Aim of the exercise:
Retype, word for word, every line from the one holding "SrRhNi (space group" through the one holding "MgHfIrIn (space group" in the entries below, both included, and only those lines.

(Listed records)

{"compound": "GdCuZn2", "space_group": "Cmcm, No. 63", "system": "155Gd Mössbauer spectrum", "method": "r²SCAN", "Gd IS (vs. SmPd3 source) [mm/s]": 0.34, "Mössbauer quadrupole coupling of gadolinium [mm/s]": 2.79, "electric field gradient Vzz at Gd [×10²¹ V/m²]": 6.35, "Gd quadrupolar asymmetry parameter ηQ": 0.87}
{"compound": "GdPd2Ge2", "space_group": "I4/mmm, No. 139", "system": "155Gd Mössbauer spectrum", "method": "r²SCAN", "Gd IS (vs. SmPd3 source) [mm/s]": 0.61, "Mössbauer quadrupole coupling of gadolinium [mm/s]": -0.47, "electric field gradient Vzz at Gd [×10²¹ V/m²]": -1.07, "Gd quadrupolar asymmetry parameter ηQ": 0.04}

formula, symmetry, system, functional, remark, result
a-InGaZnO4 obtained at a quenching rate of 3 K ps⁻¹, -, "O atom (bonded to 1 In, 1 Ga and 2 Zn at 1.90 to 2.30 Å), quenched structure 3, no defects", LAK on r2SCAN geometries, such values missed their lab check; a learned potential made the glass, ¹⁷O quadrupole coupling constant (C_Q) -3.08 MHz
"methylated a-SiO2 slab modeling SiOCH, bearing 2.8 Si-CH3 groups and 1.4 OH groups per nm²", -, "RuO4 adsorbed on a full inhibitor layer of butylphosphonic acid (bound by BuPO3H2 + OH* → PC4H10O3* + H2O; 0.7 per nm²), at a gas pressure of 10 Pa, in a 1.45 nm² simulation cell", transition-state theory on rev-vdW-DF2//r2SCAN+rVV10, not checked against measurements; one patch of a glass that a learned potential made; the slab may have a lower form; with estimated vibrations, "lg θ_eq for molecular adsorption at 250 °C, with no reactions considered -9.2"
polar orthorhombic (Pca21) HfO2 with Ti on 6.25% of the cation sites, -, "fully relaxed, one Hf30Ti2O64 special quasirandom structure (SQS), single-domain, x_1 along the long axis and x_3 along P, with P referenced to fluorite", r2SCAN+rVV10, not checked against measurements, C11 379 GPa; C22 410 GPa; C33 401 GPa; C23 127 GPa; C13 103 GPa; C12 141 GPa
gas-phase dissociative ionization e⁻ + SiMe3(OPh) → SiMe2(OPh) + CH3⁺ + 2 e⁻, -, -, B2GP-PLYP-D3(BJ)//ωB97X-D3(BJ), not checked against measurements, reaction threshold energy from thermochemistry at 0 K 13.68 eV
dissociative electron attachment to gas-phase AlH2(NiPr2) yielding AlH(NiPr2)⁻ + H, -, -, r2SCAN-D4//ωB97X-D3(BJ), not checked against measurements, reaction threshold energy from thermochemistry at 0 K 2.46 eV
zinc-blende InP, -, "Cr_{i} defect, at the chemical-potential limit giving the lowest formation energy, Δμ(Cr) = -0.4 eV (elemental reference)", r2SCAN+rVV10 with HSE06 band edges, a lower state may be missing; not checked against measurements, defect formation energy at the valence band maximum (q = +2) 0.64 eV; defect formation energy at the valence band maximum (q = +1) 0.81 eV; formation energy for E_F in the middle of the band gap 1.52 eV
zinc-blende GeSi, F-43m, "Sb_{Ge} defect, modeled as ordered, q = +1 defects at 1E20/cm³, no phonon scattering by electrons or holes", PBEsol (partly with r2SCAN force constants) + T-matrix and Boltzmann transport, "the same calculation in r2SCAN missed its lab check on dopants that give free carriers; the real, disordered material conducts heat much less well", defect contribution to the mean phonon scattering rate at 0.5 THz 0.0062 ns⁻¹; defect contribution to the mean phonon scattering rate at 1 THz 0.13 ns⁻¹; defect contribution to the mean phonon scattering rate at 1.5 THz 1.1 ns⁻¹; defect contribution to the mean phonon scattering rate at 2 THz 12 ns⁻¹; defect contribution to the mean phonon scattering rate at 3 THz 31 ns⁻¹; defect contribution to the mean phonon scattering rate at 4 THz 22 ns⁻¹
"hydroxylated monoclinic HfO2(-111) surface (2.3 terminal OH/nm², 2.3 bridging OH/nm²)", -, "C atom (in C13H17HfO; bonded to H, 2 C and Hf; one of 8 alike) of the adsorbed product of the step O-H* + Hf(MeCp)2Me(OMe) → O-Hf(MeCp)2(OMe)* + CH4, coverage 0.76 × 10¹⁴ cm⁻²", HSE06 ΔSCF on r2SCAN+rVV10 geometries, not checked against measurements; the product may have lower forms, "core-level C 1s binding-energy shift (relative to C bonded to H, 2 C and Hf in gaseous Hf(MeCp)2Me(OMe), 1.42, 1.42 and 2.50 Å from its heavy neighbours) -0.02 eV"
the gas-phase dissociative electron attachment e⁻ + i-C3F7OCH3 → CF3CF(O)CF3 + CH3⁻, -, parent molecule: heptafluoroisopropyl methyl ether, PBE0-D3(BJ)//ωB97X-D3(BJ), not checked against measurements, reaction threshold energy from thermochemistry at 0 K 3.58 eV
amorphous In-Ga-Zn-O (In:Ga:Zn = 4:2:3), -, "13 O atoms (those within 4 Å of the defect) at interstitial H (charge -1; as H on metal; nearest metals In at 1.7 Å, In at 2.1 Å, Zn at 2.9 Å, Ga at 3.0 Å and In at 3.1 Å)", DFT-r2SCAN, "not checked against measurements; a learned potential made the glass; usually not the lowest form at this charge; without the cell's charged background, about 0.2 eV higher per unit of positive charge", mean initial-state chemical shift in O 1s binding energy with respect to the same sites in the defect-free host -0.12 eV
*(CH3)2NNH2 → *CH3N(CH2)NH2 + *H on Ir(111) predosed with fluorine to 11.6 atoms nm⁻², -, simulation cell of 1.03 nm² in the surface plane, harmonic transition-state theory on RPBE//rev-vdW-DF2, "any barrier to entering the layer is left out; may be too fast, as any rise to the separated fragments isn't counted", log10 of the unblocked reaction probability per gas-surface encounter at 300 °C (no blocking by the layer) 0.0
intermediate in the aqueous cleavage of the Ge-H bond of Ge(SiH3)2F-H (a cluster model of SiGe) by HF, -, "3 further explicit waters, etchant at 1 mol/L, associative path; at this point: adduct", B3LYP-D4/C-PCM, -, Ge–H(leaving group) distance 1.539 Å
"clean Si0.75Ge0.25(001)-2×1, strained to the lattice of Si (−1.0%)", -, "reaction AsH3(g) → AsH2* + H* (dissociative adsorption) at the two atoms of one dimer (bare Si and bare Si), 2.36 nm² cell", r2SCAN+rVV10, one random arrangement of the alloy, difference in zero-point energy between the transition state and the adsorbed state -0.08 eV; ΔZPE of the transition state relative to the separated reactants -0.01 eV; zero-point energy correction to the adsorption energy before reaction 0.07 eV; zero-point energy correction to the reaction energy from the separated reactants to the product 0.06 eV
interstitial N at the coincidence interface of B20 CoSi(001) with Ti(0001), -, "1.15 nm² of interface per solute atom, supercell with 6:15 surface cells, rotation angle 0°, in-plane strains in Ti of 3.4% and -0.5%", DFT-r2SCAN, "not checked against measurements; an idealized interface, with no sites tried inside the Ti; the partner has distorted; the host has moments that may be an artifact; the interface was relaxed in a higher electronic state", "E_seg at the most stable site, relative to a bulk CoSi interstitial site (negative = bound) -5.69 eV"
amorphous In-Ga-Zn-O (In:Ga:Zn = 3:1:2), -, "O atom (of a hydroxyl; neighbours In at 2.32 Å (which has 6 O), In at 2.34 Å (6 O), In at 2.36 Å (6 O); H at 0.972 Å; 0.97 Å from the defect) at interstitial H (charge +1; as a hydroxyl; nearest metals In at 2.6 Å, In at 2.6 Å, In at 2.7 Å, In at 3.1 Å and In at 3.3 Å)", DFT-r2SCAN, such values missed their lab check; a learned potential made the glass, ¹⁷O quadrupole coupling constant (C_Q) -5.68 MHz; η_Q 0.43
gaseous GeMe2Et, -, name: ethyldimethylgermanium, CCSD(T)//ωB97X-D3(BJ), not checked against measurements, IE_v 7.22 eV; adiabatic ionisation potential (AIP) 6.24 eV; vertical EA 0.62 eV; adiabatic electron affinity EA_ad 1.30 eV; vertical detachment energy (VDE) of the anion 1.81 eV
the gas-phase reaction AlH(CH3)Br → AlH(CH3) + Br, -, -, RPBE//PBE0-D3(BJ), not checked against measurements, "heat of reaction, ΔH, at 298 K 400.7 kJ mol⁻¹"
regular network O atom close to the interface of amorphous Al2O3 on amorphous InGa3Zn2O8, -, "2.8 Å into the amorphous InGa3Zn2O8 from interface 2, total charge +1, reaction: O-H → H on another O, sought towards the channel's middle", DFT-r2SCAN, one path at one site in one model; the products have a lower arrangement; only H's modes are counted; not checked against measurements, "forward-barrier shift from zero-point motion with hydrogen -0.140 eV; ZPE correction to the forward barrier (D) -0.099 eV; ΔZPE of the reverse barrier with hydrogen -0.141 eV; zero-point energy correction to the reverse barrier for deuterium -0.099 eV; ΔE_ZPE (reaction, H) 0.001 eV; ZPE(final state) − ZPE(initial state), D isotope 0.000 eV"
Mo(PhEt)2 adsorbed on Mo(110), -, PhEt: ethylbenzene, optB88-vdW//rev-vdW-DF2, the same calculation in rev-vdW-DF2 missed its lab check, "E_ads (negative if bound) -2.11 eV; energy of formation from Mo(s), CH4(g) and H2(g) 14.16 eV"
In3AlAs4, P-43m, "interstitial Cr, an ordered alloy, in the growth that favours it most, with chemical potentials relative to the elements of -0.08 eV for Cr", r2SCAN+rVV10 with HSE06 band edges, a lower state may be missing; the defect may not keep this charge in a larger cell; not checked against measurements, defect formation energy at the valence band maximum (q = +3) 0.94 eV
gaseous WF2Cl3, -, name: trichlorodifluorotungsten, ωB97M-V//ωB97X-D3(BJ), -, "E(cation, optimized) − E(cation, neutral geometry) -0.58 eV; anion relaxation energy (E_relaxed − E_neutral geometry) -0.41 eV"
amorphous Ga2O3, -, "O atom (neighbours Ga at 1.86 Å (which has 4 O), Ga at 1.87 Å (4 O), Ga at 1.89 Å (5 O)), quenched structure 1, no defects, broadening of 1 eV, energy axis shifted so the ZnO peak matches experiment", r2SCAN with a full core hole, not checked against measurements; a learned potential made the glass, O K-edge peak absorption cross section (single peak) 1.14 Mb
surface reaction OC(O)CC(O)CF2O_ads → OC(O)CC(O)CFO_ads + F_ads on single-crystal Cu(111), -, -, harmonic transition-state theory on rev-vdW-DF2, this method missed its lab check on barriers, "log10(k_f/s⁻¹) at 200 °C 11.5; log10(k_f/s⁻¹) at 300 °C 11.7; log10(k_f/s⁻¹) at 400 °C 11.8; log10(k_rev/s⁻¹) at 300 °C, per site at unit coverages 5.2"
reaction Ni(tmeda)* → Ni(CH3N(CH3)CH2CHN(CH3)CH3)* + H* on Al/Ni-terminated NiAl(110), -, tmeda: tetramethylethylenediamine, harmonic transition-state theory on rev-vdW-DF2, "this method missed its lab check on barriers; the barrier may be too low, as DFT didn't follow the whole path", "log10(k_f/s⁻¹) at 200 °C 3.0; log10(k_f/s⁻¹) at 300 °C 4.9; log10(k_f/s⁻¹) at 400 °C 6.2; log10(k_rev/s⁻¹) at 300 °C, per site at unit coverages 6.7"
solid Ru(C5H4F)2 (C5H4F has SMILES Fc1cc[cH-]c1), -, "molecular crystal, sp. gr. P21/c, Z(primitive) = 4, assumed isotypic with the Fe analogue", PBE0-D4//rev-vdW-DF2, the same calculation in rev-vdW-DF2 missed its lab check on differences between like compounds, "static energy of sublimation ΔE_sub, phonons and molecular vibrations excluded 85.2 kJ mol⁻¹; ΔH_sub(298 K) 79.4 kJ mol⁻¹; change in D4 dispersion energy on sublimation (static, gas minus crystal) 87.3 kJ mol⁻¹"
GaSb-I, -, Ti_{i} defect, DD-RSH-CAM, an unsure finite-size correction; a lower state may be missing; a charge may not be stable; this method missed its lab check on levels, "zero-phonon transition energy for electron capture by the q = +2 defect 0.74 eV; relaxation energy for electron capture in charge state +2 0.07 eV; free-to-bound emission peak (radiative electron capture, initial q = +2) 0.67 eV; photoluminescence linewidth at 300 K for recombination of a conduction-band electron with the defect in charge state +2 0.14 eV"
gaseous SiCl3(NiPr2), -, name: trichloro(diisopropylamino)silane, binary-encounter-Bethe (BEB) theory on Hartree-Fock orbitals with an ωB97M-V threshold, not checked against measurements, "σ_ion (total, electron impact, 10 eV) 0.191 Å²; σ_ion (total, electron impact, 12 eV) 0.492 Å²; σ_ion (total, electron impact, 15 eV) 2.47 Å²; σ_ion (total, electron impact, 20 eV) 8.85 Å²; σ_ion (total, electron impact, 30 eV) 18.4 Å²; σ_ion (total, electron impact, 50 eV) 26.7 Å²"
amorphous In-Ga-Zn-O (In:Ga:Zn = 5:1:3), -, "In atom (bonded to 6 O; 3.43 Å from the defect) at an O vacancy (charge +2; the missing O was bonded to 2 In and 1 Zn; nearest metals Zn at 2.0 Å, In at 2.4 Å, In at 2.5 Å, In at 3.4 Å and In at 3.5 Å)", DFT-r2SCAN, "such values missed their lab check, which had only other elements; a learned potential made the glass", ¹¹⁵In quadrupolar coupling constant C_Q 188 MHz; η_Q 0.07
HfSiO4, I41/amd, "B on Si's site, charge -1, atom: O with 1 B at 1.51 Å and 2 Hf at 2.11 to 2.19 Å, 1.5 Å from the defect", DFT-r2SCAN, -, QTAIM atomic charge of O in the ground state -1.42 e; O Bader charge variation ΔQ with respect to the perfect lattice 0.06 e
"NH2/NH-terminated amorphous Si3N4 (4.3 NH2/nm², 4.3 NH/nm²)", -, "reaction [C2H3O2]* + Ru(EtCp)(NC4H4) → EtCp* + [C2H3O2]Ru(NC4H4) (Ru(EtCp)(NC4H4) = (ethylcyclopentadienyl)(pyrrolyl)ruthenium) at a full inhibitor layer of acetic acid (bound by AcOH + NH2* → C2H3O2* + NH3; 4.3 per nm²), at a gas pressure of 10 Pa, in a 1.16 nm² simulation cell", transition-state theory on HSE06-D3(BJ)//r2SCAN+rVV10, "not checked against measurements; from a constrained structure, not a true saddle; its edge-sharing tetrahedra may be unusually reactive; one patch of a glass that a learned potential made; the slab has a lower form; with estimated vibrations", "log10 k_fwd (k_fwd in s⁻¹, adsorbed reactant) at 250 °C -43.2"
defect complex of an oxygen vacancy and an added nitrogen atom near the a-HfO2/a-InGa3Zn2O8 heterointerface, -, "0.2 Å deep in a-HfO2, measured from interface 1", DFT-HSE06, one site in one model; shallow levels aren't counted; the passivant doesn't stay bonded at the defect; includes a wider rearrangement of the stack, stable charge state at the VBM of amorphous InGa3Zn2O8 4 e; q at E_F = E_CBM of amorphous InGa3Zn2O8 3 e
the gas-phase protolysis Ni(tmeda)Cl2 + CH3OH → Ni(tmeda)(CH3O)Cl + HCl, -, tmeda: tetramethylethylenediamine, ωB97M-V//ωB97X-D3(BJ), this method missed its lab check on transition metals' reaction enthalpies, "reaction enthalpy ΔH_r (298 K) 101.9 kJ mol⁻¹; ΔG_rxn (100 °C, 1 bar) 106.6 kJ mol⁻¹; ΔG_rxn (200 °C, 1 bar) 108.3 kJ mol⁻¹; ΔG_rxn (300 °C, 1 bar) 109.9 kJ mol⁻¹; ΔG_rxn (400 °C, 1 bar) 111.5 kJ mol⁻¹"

(End Listed records)
(Listed records)

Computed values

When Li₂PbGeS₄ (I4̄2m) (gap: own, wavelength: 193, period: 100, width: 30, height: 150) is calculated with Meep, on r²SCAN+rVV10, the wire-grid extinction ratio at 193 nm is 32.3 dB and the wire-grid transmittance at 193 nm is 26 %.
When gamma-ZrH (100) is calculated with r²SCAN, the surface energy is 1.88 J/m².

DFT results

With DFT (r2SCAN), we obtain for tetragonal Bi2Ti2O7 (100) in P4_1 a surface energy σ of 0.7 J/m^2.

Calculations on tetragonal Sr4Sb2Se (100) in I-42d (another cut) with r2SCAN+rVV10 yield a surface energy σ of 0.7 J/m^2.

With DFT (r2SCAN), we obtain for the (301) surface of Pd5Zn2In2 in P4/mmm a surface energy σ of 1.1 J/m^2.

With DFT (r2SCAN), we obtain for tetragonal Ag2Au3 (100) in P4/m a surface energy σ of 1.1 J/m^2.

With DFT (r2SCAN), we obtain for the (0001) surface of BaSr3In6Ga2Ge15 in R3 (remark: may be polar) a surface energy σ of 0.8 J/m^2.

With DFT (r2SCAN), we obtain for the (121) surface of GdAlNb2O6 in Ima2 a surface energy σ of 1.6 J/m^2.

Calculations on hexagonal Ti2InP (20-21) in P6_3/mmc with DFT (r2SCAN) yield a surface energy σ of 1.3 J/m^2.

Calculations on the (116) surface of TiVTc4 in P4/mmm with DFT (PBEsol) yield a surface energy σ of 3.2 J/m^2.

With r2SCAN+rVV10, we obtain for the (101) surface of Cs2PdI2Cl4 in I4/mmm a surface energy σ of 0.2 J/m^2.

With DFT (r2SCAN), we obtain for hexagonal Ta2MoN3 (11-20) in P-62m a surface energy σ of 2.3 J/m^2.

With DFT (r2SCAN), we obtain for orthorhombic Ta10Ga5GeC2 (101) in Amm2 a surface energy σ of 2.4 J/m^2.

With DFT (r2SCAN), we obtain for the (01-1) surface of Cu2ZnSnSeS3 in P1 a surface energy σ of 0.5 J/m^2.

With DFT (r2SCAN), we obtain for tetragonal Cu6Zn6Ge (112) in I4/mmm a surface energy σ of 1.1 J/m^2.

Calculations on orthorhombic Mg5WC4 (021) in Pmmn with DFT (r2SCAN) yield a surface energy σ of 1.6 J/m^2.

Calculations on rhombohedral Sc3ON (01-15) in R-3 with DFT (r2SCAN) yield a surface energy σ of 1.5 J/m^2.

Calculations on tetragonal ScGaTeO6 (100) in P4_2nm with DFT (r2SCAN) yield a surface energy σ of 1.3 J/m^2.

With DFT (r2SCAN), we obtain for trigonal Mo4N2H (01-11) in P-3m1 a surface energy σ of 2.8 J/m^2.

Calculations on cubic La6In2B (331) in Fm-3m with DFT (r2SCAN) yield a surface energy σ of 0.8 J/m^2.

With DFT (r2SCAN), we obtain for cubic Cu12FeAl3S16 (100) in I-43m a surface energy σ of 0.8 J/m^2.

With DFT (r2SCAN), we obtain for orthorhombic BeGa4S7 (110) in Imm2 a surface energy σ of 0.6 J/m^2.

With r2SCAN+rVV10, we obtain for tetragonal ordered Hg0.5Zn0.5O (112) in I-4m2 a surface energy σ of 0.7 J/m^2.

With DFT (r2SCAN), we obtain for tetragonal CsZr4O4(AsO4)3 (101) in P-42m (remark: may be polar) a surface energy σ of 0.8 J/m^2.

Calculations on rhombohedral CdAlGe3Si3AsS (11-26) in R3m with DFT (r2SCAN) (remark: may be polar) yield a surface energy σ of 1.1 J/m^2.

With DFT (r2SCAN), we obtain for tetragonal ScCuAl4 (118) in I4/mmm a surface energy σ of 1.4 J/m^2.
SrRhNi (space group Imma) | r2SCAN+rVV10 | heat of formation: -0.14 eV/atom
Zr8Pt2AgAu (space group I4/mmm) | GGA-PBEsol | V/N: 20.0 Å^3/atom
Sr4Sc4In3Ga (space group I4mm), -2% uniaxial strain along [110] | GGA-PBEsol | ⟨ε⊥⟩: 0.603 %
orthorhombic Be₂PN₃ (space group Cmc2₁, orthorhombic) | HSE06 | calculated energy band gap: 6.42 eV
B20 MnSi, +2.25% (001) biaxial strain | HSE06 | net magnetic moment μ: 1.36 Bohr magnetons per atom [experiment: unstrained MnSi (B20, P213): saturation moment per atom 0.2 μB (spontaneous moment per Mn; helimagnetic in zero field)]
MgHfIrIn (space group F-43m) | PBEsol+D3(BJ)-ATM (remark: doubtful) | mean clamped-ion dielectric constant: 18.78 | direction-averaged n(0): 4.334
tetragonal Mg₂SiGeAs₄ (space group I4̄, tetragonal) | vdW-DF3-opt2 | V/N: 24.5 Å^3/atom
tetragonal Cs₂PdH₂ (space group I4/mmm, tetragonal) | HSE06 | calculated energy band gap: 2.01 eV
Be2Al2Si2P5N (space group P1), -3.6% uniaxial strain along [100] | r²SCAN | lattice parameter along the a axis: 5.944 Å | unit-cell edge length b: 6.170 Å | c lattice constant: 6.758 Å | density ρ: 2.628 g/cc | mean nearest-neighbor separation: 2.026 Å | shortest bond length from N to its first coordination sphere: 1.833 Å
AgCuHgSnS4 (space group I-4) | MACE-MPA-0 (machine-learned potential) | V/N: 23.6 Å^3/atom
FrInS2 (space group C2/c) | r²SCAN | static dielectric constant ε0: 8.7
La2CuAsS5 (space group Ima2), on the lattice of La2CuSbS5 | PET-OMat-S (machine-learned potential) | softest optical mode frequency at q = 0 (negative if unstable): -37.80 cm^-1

(End Listed records)

Exercise result:
SrRhNi (space group Imma) | r2SCAN+rVV10 | heat of formation: -0.14 eV/atom
Zr8Pt2AgAu (space group I4/mmm) | GGA-PBEsol | V/N: 20.0 Å^3/atom
Sr4Sc4In3Ga (space group I4mm), -2% uniaxial strain along [110] | GGA-PBEsol | ⟨ε⊥⟩: 0.603 %
orthorhombic Be₂PN₃ (space group Cmc2₁, orthorhombic) | HSE06 | calculated energy band gap: 6.42 eV
B20 MnSi, +2.25% (001) biaxial strain | HSE06 | net magnetic moment μ: 1.36 Bohr magnetons per atom [experiment: unstrained MnSi (B20, P213): saturation moment per atom 0.2 μB (spontaneous moment per Mn; helimagnetic in zero field)]
MgHfIrIn (space group F-43m) | PBEsol+D3(BJ)-ATM (remark: doubtful) | mean clamped-ion dielectric constant: 18.78 | direction-averaged n(0): 4.334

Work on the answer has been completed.